ACTIVITY
There is material below. Print exactly the lines starting at the line with "0 K 9.25 eV" and ending at the line with "0 K 9.00 eV", ends included, and no others.

ENTRIES SUPPLIED
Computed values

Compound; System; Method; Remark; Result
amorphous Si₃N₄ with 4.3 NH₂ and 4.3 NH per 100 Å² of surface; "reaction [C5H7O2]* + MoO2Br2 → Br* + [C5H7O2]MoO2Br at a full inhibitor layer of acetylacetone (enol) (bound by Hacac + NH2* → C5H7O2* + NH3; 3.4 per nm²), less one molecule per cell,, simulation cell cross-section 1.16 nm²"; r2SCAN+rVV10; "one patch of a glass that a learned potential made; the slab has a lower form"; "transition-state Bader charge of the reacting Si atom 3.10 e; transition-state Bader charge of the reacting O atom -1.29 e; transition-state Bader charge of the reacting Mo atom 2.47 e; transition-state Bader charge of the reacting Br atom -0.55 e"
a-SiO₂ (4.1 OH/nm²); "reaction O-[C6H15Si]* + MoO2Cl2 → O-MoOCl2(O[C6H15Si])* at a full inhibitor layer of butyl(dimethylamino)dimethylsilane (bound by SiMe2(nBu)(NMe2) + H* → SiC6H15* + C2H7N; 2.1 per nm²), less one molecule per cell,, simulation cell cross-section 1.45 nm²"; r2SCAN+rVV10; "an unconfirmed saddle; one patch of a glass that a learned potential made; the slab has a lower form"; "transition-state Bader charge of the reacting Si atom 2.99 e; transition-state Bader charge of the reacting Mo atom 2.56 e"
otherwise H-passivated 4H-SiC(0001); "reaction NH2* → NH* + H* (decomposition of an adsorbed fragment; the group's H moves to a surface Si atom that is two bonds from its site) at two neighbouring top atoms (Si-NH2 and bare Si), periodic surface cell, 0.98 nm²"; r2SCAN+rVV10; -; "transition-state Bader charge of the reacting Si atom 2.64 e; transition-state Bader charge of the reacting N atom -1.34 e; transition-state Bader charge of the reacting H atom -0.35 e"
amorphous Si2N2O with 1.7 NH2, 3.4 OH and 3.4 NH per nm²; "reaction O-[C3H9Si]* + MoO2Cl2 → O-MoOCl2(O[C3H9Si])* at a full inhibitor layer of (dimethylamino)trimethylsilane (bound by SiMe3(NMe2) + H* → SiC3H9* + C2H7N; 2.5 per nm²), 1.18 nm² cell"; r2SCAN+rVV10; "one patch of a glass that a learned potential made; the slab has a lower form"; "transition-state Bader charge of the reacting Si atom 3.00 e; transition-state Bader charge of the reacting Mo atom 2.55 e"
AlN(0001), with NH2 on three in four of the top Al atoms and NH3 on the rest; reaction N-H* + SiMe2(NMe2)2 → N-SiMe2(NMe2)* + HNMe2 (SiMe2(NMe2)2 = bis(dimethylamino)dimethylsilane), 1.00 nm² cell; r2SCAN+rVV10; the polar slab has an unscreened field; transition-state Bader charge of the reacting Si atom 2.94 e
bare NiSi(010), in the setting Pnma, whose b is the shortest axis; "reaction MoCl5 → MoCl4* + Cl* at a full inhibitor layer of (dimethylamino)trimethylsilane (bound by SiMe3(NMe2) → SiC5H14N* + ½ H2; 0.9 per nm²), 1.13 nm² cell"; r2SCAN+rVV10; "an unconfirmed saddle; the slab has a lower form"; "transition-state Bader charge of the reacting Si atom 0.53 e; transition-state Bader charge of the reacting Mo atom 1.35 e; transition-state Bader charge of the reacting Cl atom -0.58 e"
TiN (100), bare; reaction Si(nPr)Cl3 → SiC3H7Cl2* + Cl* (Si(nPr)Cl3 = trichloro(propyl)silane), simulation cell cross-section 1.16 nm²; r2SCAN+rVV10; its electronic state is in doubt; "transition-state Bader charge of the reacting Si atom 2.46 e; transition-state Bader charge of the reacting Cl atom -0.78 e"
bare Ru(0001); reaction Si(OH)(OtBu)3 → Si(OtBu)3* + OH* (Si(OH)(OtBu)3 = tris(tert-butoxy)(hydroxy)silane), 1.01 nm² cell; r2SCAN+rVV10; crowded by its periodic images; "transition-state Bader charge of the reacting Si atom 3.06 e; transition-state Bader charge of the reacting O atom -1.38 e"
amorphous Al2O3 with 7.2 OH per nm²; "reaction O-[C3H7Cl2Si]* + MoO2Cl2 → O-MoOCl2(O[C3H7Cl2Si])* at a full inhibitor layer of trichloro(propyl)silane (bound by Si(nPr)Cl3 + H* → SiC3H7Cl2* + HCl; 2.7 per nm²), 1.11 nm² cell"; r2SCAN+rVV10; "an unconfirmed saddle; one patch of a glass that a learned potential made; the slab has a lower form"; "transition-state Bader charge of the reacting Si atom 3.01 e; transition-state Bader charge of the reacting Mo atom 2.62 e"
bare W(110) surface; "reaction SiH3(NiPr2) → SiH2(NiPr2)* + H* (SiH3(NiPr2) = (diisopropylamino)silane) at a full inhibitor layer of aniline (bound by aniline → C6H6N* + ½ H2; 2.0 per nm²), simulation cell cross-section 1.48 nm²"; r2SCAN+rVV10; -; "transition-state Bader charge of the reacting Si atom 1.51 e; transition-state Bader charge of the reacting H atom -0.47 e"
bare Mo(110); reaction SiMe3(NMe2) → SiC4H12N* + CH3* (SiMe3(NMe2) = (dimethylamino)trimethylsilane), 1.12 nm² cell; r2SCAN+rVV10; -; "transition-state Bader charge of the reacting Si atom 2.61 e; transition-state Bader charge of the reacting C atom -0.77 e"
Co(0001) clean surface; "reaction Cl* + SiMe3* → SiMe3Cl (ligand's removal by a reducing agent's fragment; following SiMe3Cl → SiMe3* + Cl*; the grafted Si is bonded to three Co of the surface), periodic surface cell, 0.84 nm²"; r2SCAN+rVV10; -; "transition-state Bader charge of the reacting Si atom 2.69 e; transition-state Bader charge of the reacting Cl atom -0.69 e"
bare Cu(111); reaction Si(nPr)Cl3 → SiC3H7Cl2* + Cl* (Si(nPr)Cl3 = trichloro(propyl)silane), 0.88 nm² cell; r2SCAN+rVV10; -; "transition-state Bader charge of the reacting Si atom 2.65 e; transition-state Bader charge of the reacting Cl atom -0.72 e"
--
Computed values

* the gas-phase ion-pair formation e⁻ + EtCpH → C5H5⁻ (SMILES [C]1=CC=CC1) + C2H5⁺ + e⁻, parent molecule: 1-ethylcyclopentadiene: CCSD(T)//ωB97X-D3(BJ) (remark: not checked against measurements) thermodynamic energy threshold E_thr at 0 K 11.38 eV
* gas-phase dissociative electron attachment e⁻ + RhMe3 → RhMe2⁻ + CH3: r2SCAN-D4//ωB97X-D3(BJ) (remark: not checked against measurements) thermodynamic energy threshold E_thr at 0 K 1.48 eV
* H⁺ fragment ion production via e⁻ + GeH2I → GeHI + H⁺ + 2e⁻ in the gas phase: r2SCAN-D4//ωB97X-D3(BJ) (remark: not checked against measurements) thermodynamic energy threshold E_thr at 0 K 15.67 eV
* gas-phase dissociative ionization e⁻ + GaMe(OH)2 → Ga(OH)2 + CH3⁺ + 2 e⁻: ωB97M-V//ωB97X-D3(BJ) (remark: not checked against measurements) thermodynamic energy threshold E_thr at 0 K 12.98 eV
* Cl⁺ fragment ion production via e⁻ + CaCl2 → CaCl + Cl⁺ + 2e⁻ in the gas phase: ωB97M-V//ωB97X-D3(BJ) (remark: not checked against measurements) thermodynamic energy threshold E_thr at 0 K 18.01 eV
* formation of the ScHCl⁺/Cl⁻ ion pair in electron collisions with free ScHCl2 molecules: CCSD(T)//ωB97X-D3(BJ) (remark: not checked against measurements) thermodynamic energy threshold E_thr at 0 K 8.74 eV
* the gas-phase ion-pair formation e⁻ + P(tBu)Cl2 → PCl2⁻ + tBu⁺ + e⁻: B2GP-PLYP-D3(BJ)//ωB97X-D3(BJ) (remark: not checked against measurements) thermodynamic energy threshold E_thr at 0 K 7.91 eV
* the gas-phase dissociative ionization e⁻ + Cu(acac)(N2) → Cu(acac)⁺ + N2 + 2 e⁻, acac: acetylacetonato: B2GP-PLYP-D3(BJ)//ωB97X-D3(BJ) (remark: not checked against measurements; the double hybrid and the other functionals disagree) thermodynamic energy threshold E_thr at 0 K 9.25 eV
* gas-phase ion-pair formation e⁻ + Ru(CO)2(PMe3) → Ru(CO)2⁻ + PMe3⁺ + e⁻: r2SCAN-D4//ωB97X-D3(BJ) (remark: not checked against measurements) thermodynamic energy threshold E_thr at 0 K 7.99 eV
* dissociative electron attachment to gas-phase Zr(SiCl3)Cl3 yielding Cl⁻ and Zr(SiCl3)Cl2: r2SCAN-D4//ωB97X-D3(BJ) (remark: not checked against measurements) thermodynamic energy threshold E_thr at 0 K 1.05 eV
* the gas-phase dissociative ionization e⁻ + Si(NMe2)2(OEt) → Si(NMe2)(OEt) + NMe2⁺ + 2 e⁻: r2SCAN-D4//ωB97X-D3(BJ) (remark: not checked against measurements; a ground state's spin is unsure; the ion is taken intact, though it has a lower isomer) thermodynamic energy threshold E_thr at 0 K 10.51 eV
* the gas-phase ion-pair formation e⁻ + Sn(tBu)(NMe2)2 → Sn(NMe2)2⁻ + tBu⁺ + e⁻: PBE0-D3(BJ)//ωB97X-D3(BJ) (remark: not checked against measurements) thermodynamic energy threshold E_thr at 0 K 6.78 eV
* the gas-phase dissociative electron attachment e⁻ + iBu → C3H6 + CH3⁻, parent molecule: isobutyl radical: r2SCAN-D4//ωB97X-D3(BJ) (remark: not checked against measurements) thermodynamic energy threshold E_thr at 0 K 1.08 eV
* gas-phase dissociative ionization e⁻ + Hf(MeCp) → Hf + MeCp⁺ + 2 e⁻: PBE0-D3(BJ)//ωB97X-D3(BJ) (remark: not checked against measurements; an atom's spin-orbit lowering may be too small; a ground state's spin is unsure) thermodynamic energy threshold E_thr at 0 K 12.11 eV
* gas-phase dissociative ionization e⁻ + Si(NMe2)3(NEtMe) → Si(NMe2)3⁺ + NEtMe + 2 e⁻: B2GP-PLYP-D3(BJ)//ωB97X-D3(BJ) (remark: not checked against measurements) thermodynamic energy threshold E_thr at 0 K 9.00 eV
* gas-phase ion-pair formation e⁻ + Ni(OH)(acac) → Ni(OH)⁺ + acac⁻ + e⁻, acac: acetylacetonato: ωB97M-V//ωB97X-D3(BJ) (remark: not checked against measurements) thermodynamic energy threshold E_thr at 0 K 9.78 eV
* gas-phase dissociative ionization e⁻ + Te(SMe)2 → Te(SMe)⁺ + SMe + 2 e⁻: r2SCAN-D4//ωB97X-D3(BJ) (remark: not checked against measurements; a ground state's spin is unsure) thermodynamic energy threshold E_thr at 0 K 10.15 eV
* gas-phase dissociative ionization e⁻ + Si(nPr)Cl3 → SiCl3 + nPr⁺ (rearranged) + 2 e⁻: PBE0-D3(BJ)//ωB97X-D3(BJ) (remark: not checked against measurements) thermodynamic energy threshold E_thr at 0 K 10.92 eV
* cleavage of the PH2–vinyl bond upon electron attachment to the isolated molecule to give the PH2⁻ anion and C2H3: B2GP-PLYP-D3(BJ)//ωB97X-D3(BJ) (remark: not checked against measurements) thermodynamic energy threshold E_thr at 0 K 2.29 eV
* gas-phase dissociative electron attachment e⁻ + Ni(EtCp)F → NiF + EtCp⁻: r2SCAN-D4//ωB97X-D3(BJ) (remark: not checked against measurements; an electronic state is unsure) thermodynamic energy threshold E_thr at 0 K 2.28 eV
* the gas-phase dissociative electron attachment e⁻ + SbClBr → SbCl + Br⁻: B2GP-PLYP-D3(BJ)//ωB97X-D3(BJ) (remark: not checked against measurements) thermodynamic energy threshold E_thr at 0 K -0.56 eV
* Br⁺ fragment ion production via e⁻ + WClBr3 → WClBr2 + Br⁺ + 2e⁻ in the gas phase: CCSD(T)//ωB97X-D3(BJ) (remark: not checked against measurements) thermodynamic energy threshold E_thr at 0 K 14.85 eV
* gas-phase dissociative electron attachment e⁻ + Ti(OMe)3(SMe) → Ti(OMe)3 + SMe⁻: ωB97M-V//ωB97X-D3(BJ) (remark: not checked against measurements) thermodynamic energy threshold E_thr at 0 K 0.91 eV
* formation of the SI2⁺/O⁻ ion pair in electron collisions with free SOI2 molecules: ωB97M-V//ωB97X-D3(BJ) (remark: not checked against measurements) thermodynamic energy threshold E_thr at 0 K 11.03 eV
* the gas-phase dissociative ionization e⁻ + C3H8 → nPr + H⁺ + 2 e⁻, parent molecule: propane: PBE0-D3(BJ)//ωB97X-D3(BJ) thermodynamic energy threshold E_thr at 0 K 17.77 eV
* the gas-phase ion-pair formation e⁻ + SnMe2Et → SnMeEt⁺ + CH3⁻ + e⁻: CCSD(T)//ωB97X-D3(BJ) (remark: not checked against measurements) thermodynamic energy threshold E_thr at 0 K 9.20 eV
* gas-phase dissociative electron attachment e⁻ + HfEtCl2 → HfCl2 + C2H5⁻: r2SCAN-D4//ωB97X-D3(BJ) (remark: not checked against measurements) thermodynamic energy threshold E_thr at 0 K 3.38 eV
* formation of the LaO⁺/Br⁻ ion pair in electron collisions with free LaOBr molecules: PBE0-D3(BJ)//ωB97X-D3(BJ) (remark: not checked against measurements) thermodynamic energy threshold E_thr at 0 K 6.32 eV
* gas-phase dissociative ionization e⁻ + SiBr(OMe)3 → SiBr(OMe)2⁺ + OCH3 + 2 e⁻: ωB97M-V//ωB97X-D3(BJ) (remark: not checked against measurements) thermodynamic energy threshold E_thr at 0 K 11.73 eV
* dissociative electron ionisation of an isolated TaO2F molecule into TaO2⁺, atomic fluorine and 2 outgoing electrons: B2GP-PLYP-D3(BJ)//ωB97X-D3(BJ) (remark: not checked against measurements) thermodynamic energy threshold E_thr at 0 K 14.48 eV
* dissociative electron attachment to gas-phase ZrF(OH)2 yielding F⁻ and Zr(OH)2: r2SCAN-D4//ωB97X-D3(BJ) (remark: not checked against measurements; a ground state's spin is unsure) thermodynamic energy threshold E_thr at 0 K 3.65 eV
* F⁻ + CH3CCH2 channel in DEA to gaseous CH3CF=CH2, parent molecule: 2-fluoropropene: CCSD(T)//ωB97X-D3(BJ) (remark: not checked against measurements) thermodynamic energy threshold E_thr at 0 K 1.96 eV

TASK RESULT
* the gas-phase dissociative ionization e⁻ + Cu(acac)(N2) → Cu(acac)⁺ + N2 + 2 e⁻, acac: acetylacetonato: B2GP-PLYP-D3(BJ)//ωB97X-D3(BJ) (remark: not checked against measurements; the double hybrid and the other functionals disagree) thermodynamic energy threshold E_thr at 0 K 9.25 eV
* gas-phase ion-pair formation e⁻ + Ru(CO)2(PMe3) → Ru(CO)2⁻ + PMe3⁺ + e⁻: r2SCAN-D4//ωB97X-D3(BJ) (remark: not checked against measurements) thermodynamic energy threshold E_thr at 0 K 7.99 eV
* dissociative electron attachment to gas-phase Zr(SiCl3)Cl3 yielding Cl⁻ and Zr(SiCl3)Cl2: r2SCAN-D4//ωB97X-D3(BJ) (remark: not checked against measurements) thermodynamic energy threshold E_thr at 0 K 1.05 eV
* the gas-phase dissociative ionization e⁻ + Si(NMe2)2(OEt) → Si(NMe2)(OEt) + NMe2⁺ + 2 e⁻: r2SCAN-D4//ωB97X-D3(BJ) (remark: not checked against measurements; a ground state's spin is unsure; the ion is taken intact, though it has a lower isomer) thermodynamic energy threshold E_thr at 0 K 10.51 eV
* the gas-phase ion-pair formation e⁻ + Sn(tBu)(NMe2)2 → Sn(NMe2)2⁻ + tBu⁺ + e⁻: PBE0-D3(BJ)//ωB97X-D3(BJ) (remark: not checked against measurements) thermodynamic energy threshold E_thr at 0 K 6.78 eV
* the gas-phase dissociative electron attachment e⁻ + iBu → C3H6 + CH3⁻, parent molecule: isobutyl radical: r2SCAN-D4//ωB97X-D3(BJ) (remark: not checked against measurements) thermodynamic energy threshold E_thr at 0 K 1.08 eV
* gas-phase dissociative ionization e⁻ + Hf(MeCp) → Hf + MeCp⁺ + 2 e⁻: PBE0-D3(BJ)//ωB97X-D3(BJ) (remark: not checked against measurements; an atom's spin-orbit lowering may be too small; a ground state's spin is unsure) thermodynamic energy threshold E_thr at 0 K 12.11 eV
* gas-phase dissociative ionization e⁻ + Si(NMe2)3(NEtMe) → Si(NMe2)3⁺ + NEtMe + 2 e⁻: B2GP-PLYP-D3(BJ)//ωB97X-D3(BJ) (remark: not checked against measurements) thermodynamic energy threshold E_thr at 0 K 9.00 eV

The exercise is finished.